* What is needed
Output, exactly as written, the lines of the data below from the one containing "NiIrSi (#194) by" to the end.

* Saved entries
========================================================================

GaInSe$_{2}$ (#160), on the lattice of InGaS2 by r2SCAN+D3(BJ) => calculated band gap 1.19 eV
molybdic oxide-II (#11) by LDA => calculated band gap 1.27 eV; vs expt.: MoO3 (Pnma): band gap = 2.9 eV (direct)
SnSiC$_{2}$ (#115), on the lattice of GeSiC2 by r2SCAN0 => calculated band gap 2.82 eV
Rb2Pd3S4 (Fddd) by LAK => calculated band gap 1.60 eV
layered hexagonal aluminum nitride, +1.5% biaxial strain in the (10-10) plane by HSE06@PBE => calculated band gap 4.33 eV; vs expt.: unstrained AlN (2H, P63mc): band gap = 6.2 eV (direct)
AlGa$_{3}$P$_{4}$ (#156) by GW (G0W0@PBEsol) => calculated band gap 2.08 eV
NiIrSi (#194) by PBEsol => calculated band gap 0.00 eV
WSnO$_{5}$ (#31) by PBEsol => calculated band gap 0.75 eV
Ge$_{2}$CO$_{6}$ (#21) by PBE => calculated band gap 3.20 eV
BiZnPbBr (#187) by LDA => calculated band gap 0.00 eV
AlInSc$_{2}$N$_{4}$ (#119), +1.6% biaxial strain in the (100) plane, other dimensions held by GW (G0W0@PBEsol) => calculated band gap 2.70 eV
CdPbTe$_{2}$ (#140) by HSE06@PBE => calculated band gap 0.61 eV
Cu$_{2}$O (dicopper oxide) (#224) by HSEsol => calculated band gap 2.05 eV; vs expt.: band gap = 2.2 eV (cuprite)
In2AlGaO6 (P-6m2) by HSE06@PBE => calculated band gap 3.45 eV
Pt$_{2}$Sn$_{2}$S$_{7}$Se (#156), -1.5% biaxial strain in the (0001) plane by HSE06@PBE (remark: doubtful: the step to a band edge, which was taken from another method's bands, may not hold here) => calculated band gap 1.28 eV
wurtzite GaN (P63mc) by LDA (VWN) => calculated band gap 1.72 eV; vs expt.: band gap = 3.4 eV (hexagonal)
HgCdPBr (#25), +1% uniaxial strain along [010] by HSE06@PBE => calculated band gap 1.64 eV
h-boron nitride (#194), +3% biaxial strain in the (0001) plane, other dimensions held by GW (G0W0@PBEsol) => calculated band gap 4.72 eV; vs expt.: unstrained BN (hexagonal, P63/mmc): band gap = 6.4 eV (approximate)
TaHfCSi (#160), +1.2% biaxial strain in the (0001) plane by PBE => calculated band gap 0.00 eV
Mg3ZnO4 (Cmmm), +1.2% biaxial strain in the (001) plane by PBEsol => calculated band gap 3.16 eV
VTa$_{3}$Se$_{10}$ (#38) by PBEsol => calculated band gap 0.16 eV
PbS (P63/mmc) by mBJ => calculated band gap 2.14 eV; vs expt.: PbS (NaCl type, Fm-3m): band gap = 0.42 eV (300 K, direct)
CSi$_{3}$O$_{8}$ (#5) by PBE => calculated band gap 5.96 eV
Cd$_{2}$SSe, 2D form by HSE06 => calculated band gap 1.05 eV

========================================================================

* Answer for this exercise
NiIrSi (#194) by PBEsol => calculated band gap 0.00 eV
WSnO$_{5}$ (#31) by PBEsol => calculated band gap 0.75 eV
Ge$_{2}$CO$_{6}$ (#21) by PBE => calculated band gap 3.20 eV
BiZnPbBr (#187) by LDA => calculated band gap 0.00 eV
AlInSc$_{2}$N$_{4}$ (#119), +1.6% biaxial strain in the (100) plane, other dimensions held by GW (G0W0@PBEsol) => calculated band gap 2.70 eV
CdPbTe$_{2}$ (#140) by HSE06@PBE => calculated band gap 0.61 eV
Cu$_{2}$O (dicopper oxide) (#224) by HSEsol => calculated band gap 2.05 eV; vs expt.: band gap = 2.2 eV (cuprite)
In2AlGaO6 (P-6m2) by HSE06@PBE => calculated band gap 3.45 eV
Pt$_{2}$Sn$_{2}$S$_{7}$Se (#156), -1.5% biaxial strain in the (0001) plane by HSE06@PBE (remark: doubtful: the step to a band edge, which was taken from another method's bands, may not hold here) => calculated band gap 1.28 eV
wurtzite GaN (P63mc) by LDA (VWN) => calculated band gap 1.72 eV; vs expt.: band gap = 3.4 eV (hexagonal)
HgCdPBr (#25), +1% uniaxial strain along [010] by HSE06@PBE => calculated band gap 1.64 eV
h-boron nitride (#194), +3% biaxial strain in the (0001) plane, other dimensions held by GW (G0W0@PBEsol) => calculated band gap 4.72 eV; vs expt.: unstrained BN (hexagonal, P63/mmc): band gap = 6.4 eV (approximate)
TaHfCSi (#160), +1.2% biaxial strain in the (0001) plane by PBE => calculated band gap 0.00 eV
Mg3ZnO4 (Cmmm), +1.2% biaxial strain in the (001) plane by PBEsol => calculated band gap 3.16 eV
VTa$_{3}$Se$_{10}$ (#38) by PBEsol => calculated band gap 0.16 eV
PbS (P63/mmc) by mBJ => calculated band gap 2.14 eV; vs expt.: PbS (NaCl type, Fm-3m): band gap = 0.42 eV (300 K, direct)
CSi$_{3}$O$_{8}$ (#5) by PBE => calculated band gap 5.96 eV
Cd$_{2}$SSe, 2D form by HSE06 => calculated band gap 1.05 eV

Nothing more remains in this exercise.